§ **WHAT YOU ARE ASKED TO DO**:
The full listing, reproduced exactly, is what the response must contain.

BEGIN PROVIDED MATERIAL

Formula, System, Theory, Result
the transition state of the gas-phase addition MoOCl4 + HI → Mo(OH)Cl4I, singlet path, ωB97X-D3(BJ), breaking hydrogen–iodine bond distance 1.86 Å; Mayer bond order (MBO) of the H–I bond being broken 0.56; r(Mo–I) for the bond being formed 2.95 Å; MBO of the forming Mo–I bond 0.73; r(H–O) for the bond being formed 1.25 Å; MBO of the forming H–O bond 0.37
gas-phase reaction HfI4 + Si(OOH)(OSiH3)3 → Hf(OOSi(OSiH3)3)I3 + HI, second reactant: a molecular model of a hydroperoxide; surface modeled: silica, ωB97X-D3(BJ), H–I internuclear separation for the new bond in the second-listed product 1.61 Å; Mayer bond order of the new H-I bond in the second product 0.99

END PROVIDED MATERIAL

§ **EXPECTED ANSWER**:
Formula, System, Theory, Result
the transition state of the gas-phase addition MoOCl4 + HI → Mo(OH)Cl4I, singlet path, ωB97X-D3(BJ), breaking hydrogen–iodine bond distance 1.86 Å; Mayer bond order (MBO) of the H–I bond being broken 0.56; r(Mo–I) for the bond being formed 2.95 Å; MBO of the forming Mo–I bond 0.73; r(H–O) for the bond being formed 1.25 Å; MBO of the forming H–O bond 0.37
gas-phase reaction HfI4 + Si(OOH)(OSiH3)3 → Hf(OOSi(OSiH3)3)I3 + HI, second reactant: a molecular model of a hydroperoxide; surface modeled: silica, ωB97X-D3(BJ), H–I internuclear separation for the new bond in the second-listed product 1.61 Å; Mayer bond order of the new H-I bond in the second product 0.99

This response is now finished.